**Task to complete**
In the entries that follow, the line with "ZrSiSe/PbI2 monolayer junction" opens the range and the line with "amorphous SiO2/HfO2 with" closes it; repeat that range exactly, both lines included.
Top of Exercise inputs
ML-r2SCAN+rVV10 with HSE06 band edges gives R-3 ZnTiO3(0001) on F-43m GaP(110) a valence-band edge of the film above that of the substrate of -2.27 eV.
ML-r2SCAN+rVV10 with HSE06 band edges predicts that the monoclinic Bi2In4S9(101)/cubic GaAs(111)B interface has a valence-band edge of the film above that of the substrate of -1.66 eV.
ML-r2SCAN+rVV10 with HSE06 band edges predicts that the trigonal GaAsO4(0001)/cubic Si(110) interface has a valence-band edge of the film above that of the substrate of -3.93 eV.
ML-r2SCAN+rVV10 with HSE06 band edges gives the cubic Y2Ti2O7(110)/cubic CrN(100) interface a valence-band edge of the film above that of the substrate of -2.81 eV.
ML-r2SCAN+rVV10 with HSE06 band edges gives the cubic CuI(110)/tetragonal ScVO4(100) interface a valence-band edge of the film above that of the substrate of 3.27 eV.
ML-r2SCAN+rVV10 with HSE06 band edges predicts that the hexagonal MnTe(10-12)/hexagonal AlN(10-10) interface has a valence-band edge of the film above that of the substrate of 2.77 eV.
ML-r2SCAN+rVV10 with HSE06 band edges gives the tetragonal LuPO4(100)/orthorhombic FeSe2(001) interface a valence-band edge of the film above that of the substrate of -3.55 eV.
ML-r2SCAN+rVV10 with HSE06 band edges predicts that the rhombohedral Cr2O3(0001)/tetragonal Ca4Sb2O(001) interface has a valence-band edge of the film above that of the substrate of -3.02 eV.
Machine-learning estimates for known or invented materials

NaSH [No. 87] / ML-r2SCAN+rVV10 / shear modulus: 11.5 GPa
In0.25Ga0.75As/Si0.53125Ge0.40625Sn0.0625 heterojunction, coherently strained to (110)-oriented Ge / ML-HSE06 + SOC (remark: this method failed a lab check) / conduction band offset Ec(second layer) − Ec(first layer): 0.05 eV
La3Sn in contact with a-SiO2 / ML-DFT (r2SCAN) (remark: a learned potential made the glass) / rigid work of separation: 2.46 J m-2
In0.4375Ga0.5625Sb/In0.8125Ga0.1875P heterojunction, coherently strained to (110)-oriented In0.5Al0.5Sb / ML-HSE06 + SOC (remark: this method failed a lab check) / valence band offset Ev(first layer) − Ev(second layer): 0.56 eV
PtSi/c-BN(001) stack / ML-DFT (r2SCAN) / interface energy per unit area: 3.76 J m-2
a-Si0.8Pr0.2O1.38N0.35 gate dielectric on GaN / ML-r2SCAN with hybrid band edges (remark: a learned potential made the glass; this method failed a lab check; 4f levels left out) / ΔEc (barrier for electrons): 3.01 eV
Cu2CdSiTe2S2 [Fmm2], Sn on Cd's site / ML-r2SCAN with HSE06 band edges (remark: further charges may be stable) / (+/0) defect level above the top of the valence band: 0.36 eV
ZrSiSe/PbI2 monolayer junction / ML-r2SCAN+rVV10 with HSE06 band edges (remark: this method failed a lab check) / n-SBH: 0.70 eV
gallium scandium arsenide (Ga2ScAs3) [No. 31], (010) slab / ML-BEEF-vdW, on RPBE's structures / ΔE_ads of N* (DFT, BEEF-vdW): 0.90 eV
amorphous SiO2/HfO2 with an oxide layer of 75% Cs and 25% V / ML-DFT (r2SCAN) (remark: a learned potential made the glass; this method failed a lab check; the HfO2 is largely crystalline) / ΔVth: -1.718 V
Sr3BN3 [Amm2], (120) surface, from the bulk band edges / ML-hybrid DFT (HSE06) / VBM depth below vacuum: 2.22 eV
ScTaO4 [Cmmm] / ML-DFT (r2SCAN) / clamped-ion permittivity ε∞ computed with the r2SCAN functional: 4.82
Ga(010)–LaInO3(010) (orthorhombic perovskite type) interface / ML-r2SCAN+rVV10 with HSE06 band edges / n-SBH: 1.45 eV
YScO3/CaHfO3 heterojunction, coherently strained to (001)-oriented La0.5Bi0.5AlO3 / an ML model of a dielectric-dependent hybrid + SOC (remark: this method failed a lab check) / conduction band offset Ec(second layer) − Ec(first layer): -0.54 eV
GaIn2B3Te3S6 [No. 8], (31-1) slab / ML-r2SCAN+rVV10 / surface energy σ: 0.45 J m-2
amorphous Si14Sb42Se44 / ML-r2SCAN+rVV10 (remark: a learned potential made the glass) / elastic modulus: 19.9 GPa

{"formula": "AgMoF₆", "sg": "P1̄", "xc": "ML-r²SCAN+U+rVV10", "elastic shear modulus [GPa]": 7.9}
{"formula": "LaCr2Si2N", "sg": "I4/mmm", "xc": "ML-r2SCAN", "predicted bandgap energy [eV]": 0.00}
{"formula": "Ca₂ScAlTe₅", "sg": "Cmc2₁", "case": "(010)-oriented surface, from the bulk band edges", "xc": "ML-r²SCAN+rVV10", "ionization energy [eV]": 5.69}
{"formula": "CaNGe3", "sg": "R3m", "xc": "ML-r2SCAN", "predicted bandgap energy [eV]": 0.00}
{"formula": "ordered In₁.₅Ga₁₃.₅RhO₂₄", "sg": "P1", "case": "neutral oxygen vacancy, O-rich chemical potentials", "xc": "ML-r2SCAN", "formation energy E_f [eV]": 3.74}
{"formula": "Mg₂NF", "sg": "I4₁/amd", "case": "substitutional oxygen impurity at the nitrogen site, under the most favorable growth conditions for the defect", "xc": "ML-r²SCAN with HSE06 band edges", "remark": "further charges may be stable", "formation energy (E_F = E_g/2) [eV]": 0.09}
{"formula": "C₂₄H₂₂ClNSe₃", "sg": "P1", "xc": "ML-r²SCAN+rVV10", "electron effective mass m* [mₑ]": 5.7}
{"formula": "PtGa₃(CO₂)₄(CO₃)₁₆", "sg": "C2", "xc": "ML-r²SCAN+rVV10", "E_form [eV/atom]": -1.21}
{"formula": "hexagonal TiB₂(0001)/tetragonal TaP(101)", "xc": "ML-r²SCAN+rVV10", "remark": "this method failed a lab check", "ideal work of separation (W_sep) [J m-2]": 4.79}
{"formula": "a-In₀.₄₆Zn₀.₃₂Sn₀.₁₆Hf₀.₀₆O₁.₄₅", "xc": "ML-r²SCAN+rVV10", "remark": "a learned potential made the glass", "density ρ [g/cm³]": 6.74}
{"formula": "Cu₂IrIn₈", "sg": "P4/mmm", "case": "(102)-oriented surface", "xc": "ML-r2SCAN", "work function [eV]": 4.17}
{"formula": "ZnSe/Al₀.₃₇₅Ga₀.₆₂₅As₀.₂₅Sb₀.₇₅ interface, pseudomorphic on InAs(001)", "xc": "ML-HSE06 + spin-orbit coupling", "remark": "this method failed a lab check", "valence band step from Al₀.₃₇₅Ga₀.₆₂₅As₀.₂₅Sb₀.₇₅ to ZnSe [eV]": -1.01}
crystal & symmetry & functional & m$_e$* (∥ ab) [m_e] \\
\hline
hexagonal Zr$_6$SnO$_2$F$_{22}$ & P6$_3$mc & ML-DFT (r2SCAN) & 37 \\
rhombohedral (S$_8$)$_3$(AsI$_3$) & R3m & ML-r2SCAN+rVV10 & 3.0 \\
Values estimated by a neural network for materials that may not exist (not calculations).

Mg3 Mn2 O7 (Cmc2_1) / ML-r2SCAN+U / bulk modulus B: 188 GPa
Fm-3m RbF(100) on Fm-3m ThO2(110) / ML-r2SCAN+rVV10 with HSE06 band edges / valence-band offset (RbF minus ThO2): -2.76 eV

# Output of a DFT surrogate for materials that may not exist

Ir₂NiCsB₆ (P3̄1m) / ML-r²SCAN+rVV10 / shear modulus G: 39 GPa
PdZr2Ag2 (I4/mmm) / ML-PBEsol / bulk modulus: 135 GPa
Hg2CdO2Cl2 (P42/mcm) / ML-HSE06, on the structure from HSEsol / electronic contribution to the relative permittivity at the HSE06 level: 4.1
Pt₃YNi₂ (P3̄m1) / ML-r2SCAN / unscreened plasma frequency: 3.6 eV
Ba3Si2O7 (Ccce) / ML-HSE06 / m_h*: 4 m0
(010) Ag₂PdNb₂O₈ surface (P1̄), from the bulk band edges / ML-HSE06 / ionization potential: 6.9 eV
(202̄1) Fe₃MnV₂ surface (P6₃/mmc) / ML-r2SCAN / γ_surf: 2.5 J/m^2
Be₇MgGe₈P₁₆ (P1) / ML-r²SCANh / enthalpy of formation: -0.3 eV per atom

Task: estimate the ML-DFT (r2SCAN) result for a neutral O vacancy in BaCO3 (P-1) (O-rich).
Answer: formation enthalpy 4.56 eV

Task: estimate the ML-DFT (r2SCAN) result for the interface between ZrAs and AlSb(001).
Answer: interface energy E_int 0.88 J m-2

Estimates, from a fitted model

For each compound: ML-estimated elastic constant C44 [GPa]; ML-estimated Debye temperature [kelvins]
AlFeNi: 78 429
Cu1.824Ni0.096N0.12O0.96: 21 236
rhombohedral La₃Pt₂ (R-3, No. 148): 18 143
Fe₀.₁₆Ni₀.₈₄: 120 452
Li₀.₇₅Rb₀.₂₅O₂: 9 332
Mg₀.₈₁Fe₀.₁₉O: 120 794
MgPd₁₃: 78 280
hexagonal Re₀.₃Ru₀.₇ (P6₃/mmc, No. 194): 190 496
CrCoNi0.25Al0.75: 110 488
SrMnF4: 28 356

## monolayer BiOBr on Ti2CCl2
ML-r2SCAN+rVV10 results
unrelaxed work of separation W$_{sep}$: 0.23 J m⁻²

## Ce$_{2}$Pd$_{5}$B$_{4}$ (110) (space group C2/m, #12)
ML-r²SCAN results
electron work function: 3.44 eV

## Os5Ga3Si2 (space group Cmcm)
ML-r²SCAN results
formation enthalpy: -0.13 eV atom⁻¹

## Ba4Nb2TeO12 (space group R3m), N on O's site
ML-r2SCAN with HSE06 band edges results
remark: further charges may be stable
trap level E$_{t}$ − E$_{v}$ (0/-): 1.61 eV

amorphous Si24As10Se66
functional: ML-r2SCAN+D3
remark: a learned potential made the glass
estimated band gap E$_{g}$ excluding band-tail states: 2.19 eV

triclinic PtLa$_{6}$Br$_{10}$ (P-1)
functional: ML-HSE06
optical dielectric constant: 5.77

tetragonal ordered Zn$_{0.8}$Mg$_{0.2}$S (I-4), (1 2 0)-oriented surface
functional: ML-r2SCAN
VBM depth below vacuum: 6.41 eV

DyWSn (I4/mmm), (001) surface
functional: ML-RPBE
DFT (RPBE) adsorption energy for S*: -1.49 eV

BeAl2GeN4 (I-4), (100) surface
functional: ML-r2SCAN
surface energy σ: 3.05 J/m2

Pr (0001) (P6$_{3}$/mmc)/Ba$_{2}$NF (10-14) (R-3m)
functional: ML-r2SCAN+rVV10 with HSE06 band edges
remark: this method failed a lab check; 4f levels left out
φ$_{Bn}$: 0.08 eV

CaYSe2F (P-1)
functional: ML-HSE06
optical dielectric constant: 4.86

monoclinic Sn$_{2}$FeBi$_{3}$Se$_{8}$ (C2/m), Se vacancy (V$_{Se}$)
functional: ML-r2SCAN+rVV10 with HSE06 band edges
remark: further charges may be stable
(+1/0) defect level above the top of the valence band: 0.59 eV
| compound | symmetry | method | result |
|---|---|---|---|
| Pt5Ir4Mg | P4/mmm | ML-r2SCAN | imaginary part of the relative permittivity at 633 nm 27.7 |
| Zr₂LiNaF₁₁ | P1̄ | ML-r2SCAN | first-moment Debye temperature 491 K |
| Ga₃Ge | P6₃/mmc | ML-r2SCAN | zero-point energy 20.4 meV/atom |
| IrZr₃GaSiSe₃ | Pmn2₁ | ML-r2SCAN | crystal density 7.56 g cm⁻³ |
| Co₄Y₃P₂ | C2/m | ML-r2SCAN | reflectance at the local minimum of the reflection spectrum 43.3 % |
| C₈H₂Cl₄S₂ | P1̄ | ML-r2SCAN+rVV10 | energy distance from the lowest conduction band to the next 0.15 eV |
| Sr₃LaSi₄Rh₈ | Pmmm | ML-r2SCAN | ρλ along the most favorable axis 15.5 ×10⁻¹⁶ Ω m² |
| SnAu₅Mg₆ | Cmmm | ML-r2SCAN | imaginary part of the interband dielectric function at 1 eV 54.7 |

Values estimated by a neural network for known or invented materials (not calculations):

- Sc6Sb5Te (Pbcm, No. 57), (110) surface plane: ML-DFT (r2SCAN) surface energy 0.9 J/m^2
| crystal | space group | system | method | remark | result |
|---|---|---|---|---|---|
| sodium tantalate/SrSn0.25Zr0.75O3 interface, strained to CaZrO3 (001) | - | - | an ML model of a dielectric-dependent hybrid + spin-orbit coupling | this method failed a lab check | band offset VBM(NaTaO3) − VBM(SrZr0.75Sn0.25O3) 0.44 eV |
| TiNiPdSn | F-43m | (100) surface | ML-DFT-r2SCAN | - | vacuum work function 4.41 eV |
| monolayer HfSe2 on Al(111) | - | - | ML-r2SCAN+rVV10 with HSE06 band edges | this method failed a lab check | Schottky barrier Φn 0.21 eV |
| WMo2N | R-3m | (0001) surface | ML-DFT-r2SCAN | - | specific surface energy 2.37 J m⁻² |
| NpCrBa2O6 | Fm-3m, No. 225 | - | ML-r2SCAN+U | - | electron effective mass m* 8.1 mₑ |
| Hf8GaGe5 | I-4 | - | ML-DFT-r2SCAN | - | modulus of elasticity in shear 73 GPa |
| interface between dizirconium silicide and SiGe(110) | - | - | ML-r2SCAN with HSE06 band edges | this method failed a lab check | Schottky barrier Φn 0.56 eV |
| Ti2CCl2/1L-SnO | - | - | ML-r2SCAN+rVV10 with HSE06 band edges | this method failed a lab check | Schottky barrier Φn 2.63 eV |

Neural-network predictions (not first-principles results):

[ML-DFT-r2SCAN] Ti25S21 (space group Cm, no. 8), neutral S vacancy defect, under sulfur-rich conditions: formation energy = 3.7 eV
[ML-DFT-r2SCAN] PrTi2Pt3Sn2Bi (space group P-4m2, no. 115): shear modulus = 50 GPa
[ML-r2SCAN+rVV10] Ru(0001) coating on BaF2(110) (fluorite type) (remark: this method failed a lab check): work of separation = 0.5 J/m²
[ML-DFT-r2SCAN] CaRh2Al3 (space group Cmcm): shear modulus = 47 GPa
[ML-DFT-r2SCAN] Tl2CdSnS4 (space group I-42m) (remark: without LO-TO splitting): highest zone-center phonon = 346 cm⁻¹
[ML-r2SCAN+rVV10] Ta-Y-O-N glass (cation ratio Ta:Y = 78:22, N/(N+O) = 0.38) (remark: a learned potential made the glass): formation energy = -2.5 eV/atom
[ML-r2SCAN+rVV10] Y(0001) coating on LiTaO3(11−20) (lithium niobate type) (remark: this method failed a lab check): work of separation = 2.5 J/m²
[ML-HSE06 with spin–orbit coupling] In0.125Al0.4375Ga0.4375As/Al0.0625Ga0.9375As heterostructure on a (001) In0.125Al0.875As substrate (remark: this method failed a lab check): electron barrier from the first layer into the second = -0.3 eV
[an ML model of a dielectric-dependent hybrid with spin–orbit coupling] KTaO3/La0.5Y0.5Ga0.25Sc0.75O3 heterostructure on a (001) PbHfO3 substrate (remark: this method failed a lab check): hole barrier from the first layer into the second = 0.2 eV
[ML-DFT-r2SCAN] BaCaPdO3 (space group Imm2, no. 44): predicted band gap = 0.6 eV
[ML-DFT-r2SCAN] GeSnTe3 (space group P-31m, no. 162), neutral Te vacancy defect, under tellurium-rich conditions: formation energy = 0.9 eV
[ML-r2SCAN+rVV10] PaH2PtBr3Cl6 (space group Imm2, no. 44): predicted band gap = 1.7 eV
[ML-DFT-HSE06] CuNiSe2 (space group Pc, no. 7): predicted band gap = 0.0 eV
[ML-DFT-r2SCAN] TiB2 on an AlGaN2(10-10) substrate: interface energy = 2.0 J/m²
[ML-DFT-r2SCAN] PdRu (space group Pnma), (010) surface: adsorption energy of NH3 by r2SCAN = -0.9 eV
[ML-DFT-HSE06] Zn3BeSe4 (space group P-3, no. 147), I at the Se position (remark: further charges may be stable): transition level above valence band (+1/0) = 2.9 eV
# Machine-learning estimates (not simulated directly)

## Sb3P2Ir2 [I-43m]
ML-r2SCAN results
reflectance at a wavelength of 633 nm: 42.7 %

## Ca6Se2Zn7 [C2/m]
ML-r2SCAN results
reflectance at a wavelength of 633 nm: 59.1 %

## CaPd4Zn8 [I4/mmm]
ML-r2SCAN results
reflectance at a wavelength of 633 nm: 73.9 %

## LaPd2GaGe [I4mm]
ML-r2SCAN results
reflectance at a wavelength of 633 nm: 52.0 %

## Sc27Al7Ni6Ir4 [I41/amd]
ML-r2SCAN results
reflectance at a wavelength of 633 nm: 54.0 %

## Ca2NiPd3Ge4 [P-4m2]
ML-r2SCAN results
reflectance at a wavelength of 633 nm: 68.7 %

## Tb4BCd [F-43m]
ML-r2SCAN results
reflectance at a wavelength of 633 nm: 51.2 %

## La2Rh3InAl4 [P-4m2]
ML-r2SCAN results
reflectance at a wavelength of 633 nm: 53.7 %

## NaTa7Nb2C9 [P1]
ML-r2SCAN results
reflectance at a wavelength of 633 nm: 54.5 %

## Ag3Sn4Hg3Te4Se8 [Pmmm]
ML-r2SCAN+rVV10 results
reflectance at a wavelength of 633 nm: 36.1 %

## V2Ru5Ge [Pbam]
ML-r2SCAN results
reflectance at a wavelength of 633 nm: 65.1 %

## LaTlAl2 [Cmcm]
ML-r2SCAN results
reflectance at a wavelength of 633 nm: 61.2 %

## TaGaZn [P63/mmc]
ML-r2SCAN results
reflectance at a wavelength of 633 nm: 51.2 %

## ordered Zr0.5Hf0.5 [Pm-3m]
ML-r2SCAN+rVV10 results
reflectance at a wavelength of 633 nm: 59.2 %

## Ba3ZnIn2 [Cmmm]
ML-r2SCAN results
reflectance at a wavelength of 633 nm: 61.5 %

## Y2Pt4Sn3 [Cmce]
ML-r2SCAN results
reflectance at a wavelength of 633 nm: 53.6 %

Crystal; Method; Remark; Conduction band offset (AlP relative to In0.875Ga0.125As0.5625P0.4375) [eV]
In0.875Ga0.125As0.5625P0.4375–AlP heterointerface grown on InP(001); ML-HSE06 with spin–orbit coupling; this method failed a lab check; 0.22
Bottom of Exercise inputs
**Problem solution**
ZrSiSe/PbI2 monolayer junction / ML-r2SCAN+rVV10 with HSE06 band edges (remark: this method failed a lab check) / n-SBH: 0.70 eV
gallium scandium arsenide (Ga2ScAs3) [No. 31], (010) slab / ML-BEEF-vdW, on RPBE's structures / ΔE_ads of N* (DFT, BEEF-vdW): 0.90 eV
amorphous SiO2/HfO2 with an oxide layer of 75% Cs and 25% V / ML-DFT (r2SCAN) (remark: a learned potential made the glass; this method failed a lab check; the HfO2 is largely crystalline) / ΔVth: -1.718 V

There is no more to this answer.